(TASK STATEMENT): Gather all lines in the entries below that include the word "PBEsol".

──────── DATA SECTION

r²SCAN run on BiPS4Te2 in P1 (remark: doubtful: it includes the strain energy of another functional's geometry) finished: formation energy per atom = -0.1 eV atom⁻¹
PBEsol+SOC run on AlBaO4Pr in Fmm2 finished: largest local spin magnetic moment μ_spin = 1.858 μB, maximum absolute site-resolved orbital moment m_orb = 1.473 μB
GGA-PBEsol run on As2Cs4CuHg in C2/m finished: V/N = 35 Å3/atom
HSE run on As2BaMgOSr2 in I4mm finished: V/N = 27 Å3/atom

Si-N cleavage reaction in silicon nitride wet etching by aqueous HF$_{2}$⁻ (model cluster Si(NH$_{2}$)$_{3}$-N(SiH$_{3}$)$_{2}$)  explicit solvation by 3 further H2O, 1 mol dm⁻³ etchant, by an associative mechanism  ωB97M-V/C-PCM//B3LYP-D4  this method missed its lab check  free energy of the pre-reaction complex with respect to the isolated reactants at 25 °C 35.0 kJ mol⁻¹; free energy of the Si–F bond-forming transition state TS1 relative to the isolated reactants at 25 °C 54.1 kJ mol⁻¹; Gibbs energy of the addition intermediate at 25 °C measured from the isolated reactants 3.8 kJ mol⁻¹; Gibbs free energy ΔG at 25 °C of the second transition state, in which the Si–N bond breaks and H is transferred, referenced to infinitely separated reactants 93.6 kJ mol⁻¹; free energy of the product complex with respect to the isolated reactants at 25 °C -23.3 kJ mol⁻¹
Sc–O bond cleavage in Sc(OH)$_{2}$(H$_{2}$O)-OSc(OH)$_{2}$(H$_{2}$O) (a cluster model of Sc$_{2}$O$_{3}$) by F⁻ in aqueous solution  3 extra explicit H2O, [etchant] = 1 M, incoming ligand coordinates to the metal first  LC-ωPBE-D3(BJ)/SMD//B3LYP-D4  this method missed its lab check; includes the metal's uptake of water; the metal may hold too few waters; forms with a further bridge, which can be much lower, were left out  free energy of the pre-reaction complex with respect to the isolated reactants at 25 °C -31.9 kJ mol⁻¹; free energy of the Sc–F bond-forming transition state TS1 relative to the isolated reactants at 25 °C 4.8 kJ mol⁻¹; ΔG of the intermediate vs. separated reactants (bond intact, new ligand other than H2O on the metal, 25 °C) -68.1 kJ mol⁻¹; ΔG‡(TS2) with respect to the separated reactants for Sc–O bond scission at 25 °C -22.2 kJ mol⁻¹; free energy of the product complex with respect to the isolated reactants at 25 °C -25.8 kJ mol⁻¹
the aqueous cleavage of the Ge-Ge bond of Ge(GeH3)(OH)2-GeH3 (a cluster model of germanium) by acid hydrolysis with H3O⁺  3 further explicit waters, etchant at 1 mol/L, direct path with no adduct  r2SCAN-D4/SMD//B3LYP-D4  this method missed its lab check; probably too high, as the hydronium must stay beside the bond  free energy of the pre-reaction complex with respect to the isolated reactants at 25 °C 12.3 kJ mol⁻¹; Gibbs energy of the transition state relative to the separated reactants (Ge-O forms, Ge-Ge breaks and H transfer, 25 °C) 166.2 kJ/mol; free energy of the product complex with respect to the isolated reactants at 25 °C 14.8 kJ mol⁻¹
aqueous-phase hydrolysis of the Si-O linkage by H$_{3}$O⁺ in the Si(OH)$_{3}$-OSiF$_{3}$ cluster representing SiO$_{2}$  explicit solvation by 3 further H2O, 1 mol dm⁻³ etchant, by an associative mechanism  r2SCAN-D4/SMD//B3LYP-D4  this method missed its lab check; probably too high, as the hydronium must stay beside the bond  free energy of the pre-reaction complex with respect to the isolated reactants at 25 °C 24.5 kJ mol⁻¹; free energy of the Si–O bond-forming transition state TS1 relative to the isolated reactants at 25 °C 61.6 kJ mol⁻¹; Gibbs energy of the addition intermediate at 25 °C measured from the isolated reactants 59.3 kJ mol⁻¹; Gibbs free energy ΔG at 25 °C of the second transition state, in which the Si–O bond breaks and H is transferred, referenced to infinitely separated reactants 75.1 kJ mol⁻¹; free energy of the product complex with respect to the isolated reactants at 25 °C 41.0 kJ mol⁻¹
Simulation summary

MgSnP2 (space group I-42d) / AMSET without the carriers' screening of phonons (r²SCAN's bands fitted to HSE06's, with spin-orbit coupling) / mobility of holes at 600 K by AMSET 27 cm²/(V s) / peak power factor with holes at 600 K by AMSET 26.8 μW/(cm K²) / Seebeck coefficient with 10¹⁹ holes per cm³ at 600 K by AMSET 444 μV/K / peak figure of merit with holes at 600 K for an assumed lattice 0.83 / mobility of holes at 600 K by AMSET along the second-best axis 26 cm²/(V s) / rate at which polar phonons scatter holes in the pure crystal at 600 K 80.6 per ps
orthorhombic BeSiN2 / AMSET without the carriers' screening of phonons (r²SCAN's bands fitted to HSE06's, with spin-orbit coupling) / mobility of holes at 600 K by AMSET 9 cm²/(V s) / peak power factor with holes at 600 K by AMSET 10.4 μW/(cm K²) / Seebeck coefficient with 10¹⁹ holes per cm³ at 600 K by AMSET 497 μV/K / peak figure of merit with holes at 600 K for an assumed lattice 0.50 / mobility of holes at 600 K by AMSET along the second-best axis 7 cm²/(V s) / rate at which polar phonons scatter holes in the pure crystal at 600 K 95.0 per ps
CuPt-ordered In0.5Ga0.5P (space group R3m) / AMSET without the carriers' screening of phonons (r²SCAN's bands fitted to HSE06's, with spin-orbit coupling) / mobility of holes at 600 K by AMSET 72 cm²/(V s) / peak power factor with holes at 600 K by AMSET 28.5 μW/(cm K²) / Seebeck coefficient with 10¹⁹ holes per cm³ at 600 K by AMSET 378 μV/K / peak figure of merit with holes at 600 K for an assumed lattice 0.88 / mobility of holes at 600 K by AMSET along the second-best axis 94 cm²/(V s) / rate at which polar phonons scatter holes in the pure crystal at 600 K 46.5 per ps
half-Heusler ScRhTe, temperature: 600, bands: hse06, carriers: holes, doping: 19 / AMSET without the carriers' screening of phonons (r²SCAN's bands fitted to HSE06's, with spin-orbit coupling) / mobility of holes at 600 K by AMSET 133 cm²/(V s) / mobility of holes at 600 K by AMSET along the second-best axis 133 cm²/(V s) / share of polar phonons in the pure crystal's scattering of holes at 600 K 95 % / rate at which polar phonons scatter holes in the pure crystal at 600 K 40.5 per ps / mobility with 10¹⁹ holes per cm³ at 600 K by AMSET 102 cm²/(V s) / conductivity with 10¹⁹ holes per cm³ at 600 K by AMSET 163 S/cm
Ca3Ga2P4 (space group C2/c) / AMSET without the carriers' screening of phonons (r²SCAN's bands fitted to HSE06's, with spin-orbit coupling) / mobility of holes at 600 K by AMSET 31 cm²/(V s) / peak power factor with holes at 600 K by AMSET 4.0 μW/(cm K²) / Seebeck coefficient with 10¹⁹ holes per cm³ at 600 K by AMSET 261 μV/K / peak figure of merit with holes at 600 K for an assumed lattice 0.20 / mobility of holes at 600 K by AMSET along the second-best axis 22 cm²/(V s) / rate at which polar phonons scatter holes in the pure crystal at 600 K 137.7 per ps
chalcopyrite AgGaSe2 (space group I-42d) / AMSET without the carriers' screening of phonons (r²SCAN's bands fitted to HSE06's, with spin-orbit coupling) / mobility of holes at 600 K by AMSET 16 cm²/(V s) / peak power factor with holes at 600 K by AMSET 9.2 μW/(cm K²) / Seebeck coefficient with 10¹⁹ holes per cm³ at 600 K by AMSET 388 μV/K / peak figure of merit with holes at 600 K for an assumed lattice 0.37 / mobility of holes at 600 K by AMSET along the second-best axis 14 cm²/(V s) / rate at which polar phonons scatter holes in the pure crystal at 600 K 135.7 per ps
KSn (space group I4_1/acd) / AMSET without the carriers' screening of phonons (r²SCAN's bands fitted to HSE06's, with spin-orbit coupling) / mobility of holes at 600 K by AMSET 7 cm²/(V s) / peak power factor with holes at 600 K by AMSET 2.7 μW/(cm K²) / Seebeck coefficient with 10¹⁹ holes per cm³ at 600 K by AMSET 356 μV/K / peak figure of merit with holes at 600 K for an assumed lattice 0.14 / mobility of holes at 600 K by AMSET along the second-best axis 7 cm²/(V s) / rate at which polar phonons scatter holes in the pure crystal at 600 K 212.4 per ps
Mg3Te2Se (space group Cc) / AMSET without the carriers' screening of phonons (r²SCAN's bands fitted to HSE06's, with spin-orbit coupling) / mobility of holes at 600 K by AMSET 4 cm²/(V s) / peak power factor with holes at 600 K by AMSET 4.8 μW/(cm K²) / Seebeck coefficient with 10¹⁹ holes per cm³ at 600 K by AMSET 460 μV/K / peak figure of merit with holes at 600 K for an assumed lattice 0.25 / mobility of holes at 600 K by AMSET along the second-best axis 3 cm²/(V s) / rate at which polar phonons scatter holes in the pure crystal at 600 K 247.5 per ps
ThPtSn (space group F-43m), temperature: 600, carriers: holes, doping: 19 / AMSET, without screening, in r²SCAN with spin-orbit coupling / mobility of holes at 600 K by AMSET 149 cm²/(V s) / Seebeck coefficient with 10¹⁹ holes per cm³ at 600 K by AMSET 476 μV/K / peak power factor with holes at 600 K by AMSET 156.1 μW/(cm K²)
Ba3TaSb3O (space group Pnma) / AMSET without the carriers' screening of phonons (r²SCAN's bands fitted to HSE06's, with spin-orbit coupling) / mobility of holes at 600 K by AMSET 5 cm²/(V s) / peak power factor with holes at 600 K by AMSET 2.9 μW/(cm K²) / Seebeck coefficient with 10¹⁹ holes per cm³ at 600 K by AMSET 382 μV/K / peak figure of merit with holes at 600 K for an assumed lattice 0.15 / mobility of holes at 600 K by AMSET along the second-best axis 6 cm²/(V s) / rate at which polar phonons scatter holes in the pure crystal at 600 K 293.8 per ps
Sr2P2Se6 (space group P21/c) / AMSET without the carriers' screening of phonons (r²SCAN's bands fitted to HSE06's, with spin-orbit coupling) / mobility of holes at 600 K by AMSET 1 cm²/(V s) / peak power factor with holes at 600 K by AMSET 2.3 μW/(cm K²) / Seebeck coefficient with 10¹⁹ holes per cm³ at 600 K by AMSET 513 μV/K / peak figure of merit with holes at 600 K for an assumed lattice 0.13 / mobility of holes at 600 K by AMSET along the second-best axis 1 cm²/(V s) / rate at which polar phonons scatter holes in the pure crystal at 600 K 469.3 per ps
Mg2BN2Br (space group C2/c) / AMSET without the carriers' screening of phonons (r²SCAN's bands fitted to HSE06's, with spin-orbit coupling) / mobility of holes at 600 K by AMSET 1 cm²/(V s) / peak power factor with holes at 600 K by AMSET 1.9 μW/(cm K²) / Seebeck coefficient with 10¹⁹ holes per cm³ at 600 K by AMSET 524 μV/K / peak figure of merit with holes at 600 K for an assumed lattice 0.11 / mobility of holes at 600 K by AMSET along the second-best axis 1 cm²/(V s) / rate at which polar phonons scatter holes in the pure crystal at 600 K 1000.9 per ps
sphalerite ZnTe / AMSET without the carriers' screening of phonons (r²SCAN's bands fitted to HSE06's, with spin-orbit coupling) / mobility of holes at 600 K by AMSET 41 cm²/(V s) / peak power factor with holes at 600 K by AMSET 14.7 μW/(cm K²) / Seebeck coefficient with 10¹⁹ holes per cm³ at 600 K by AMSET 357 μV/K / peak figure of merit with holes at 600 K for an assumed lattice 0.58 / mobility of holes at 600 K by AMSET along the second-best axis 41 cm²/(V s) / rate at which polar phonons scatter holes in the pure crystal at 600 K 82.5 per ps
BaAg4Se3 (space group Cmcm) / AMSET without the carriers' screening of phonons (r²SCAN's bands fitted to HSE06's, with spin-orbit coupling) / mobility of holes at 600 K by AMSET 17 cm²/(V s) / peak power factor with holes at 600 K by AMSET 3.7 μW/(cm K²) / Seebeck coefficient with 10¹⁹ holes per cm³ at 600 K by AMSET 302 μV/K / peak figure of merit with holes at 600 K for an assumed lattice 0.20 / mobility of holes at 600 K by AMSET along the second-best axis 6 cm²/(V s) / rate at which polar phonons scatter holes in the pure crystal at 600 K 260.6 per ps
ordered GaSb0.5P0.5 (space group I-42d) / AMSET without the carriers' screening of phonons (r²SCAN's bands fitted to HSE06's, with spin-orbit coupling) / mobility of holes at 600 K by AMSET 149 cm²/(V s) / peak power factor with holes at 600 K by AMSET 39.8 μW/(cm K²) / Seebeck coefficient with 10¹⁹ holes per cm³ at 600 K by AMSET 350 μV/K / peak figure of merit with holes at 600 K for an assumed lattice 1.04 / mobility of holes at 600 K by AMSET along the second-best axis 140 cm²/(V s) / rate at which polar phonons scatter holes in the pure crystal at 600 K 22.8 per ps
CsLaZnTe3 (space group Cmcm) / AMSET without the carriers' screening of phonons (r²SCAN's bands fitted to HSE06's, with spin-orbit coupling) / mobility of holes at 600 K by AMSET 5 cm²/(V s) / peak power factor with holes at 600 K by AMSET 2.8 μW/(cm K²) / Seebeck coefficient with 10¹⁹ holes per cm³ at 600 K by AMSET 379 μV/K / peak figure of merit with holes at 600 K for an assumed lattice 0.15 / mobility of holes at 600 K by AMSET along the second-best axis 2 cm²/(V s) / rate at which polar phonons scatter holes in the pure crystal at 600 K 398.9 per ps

────────────────

(RESULT FOR THIS EXERCISE):
PBEsol+SOC run on AlBaO4Pr in Fmm2 finished: largest local spin magnetic moment μ_spin = 1.858 μB, maximum absolute site-resolved orbital moment m_orb = 1.473 μB
GGA-PBEsol run on As2Cs4CuHg in C2/m finished: V/N = 35 Å3/atom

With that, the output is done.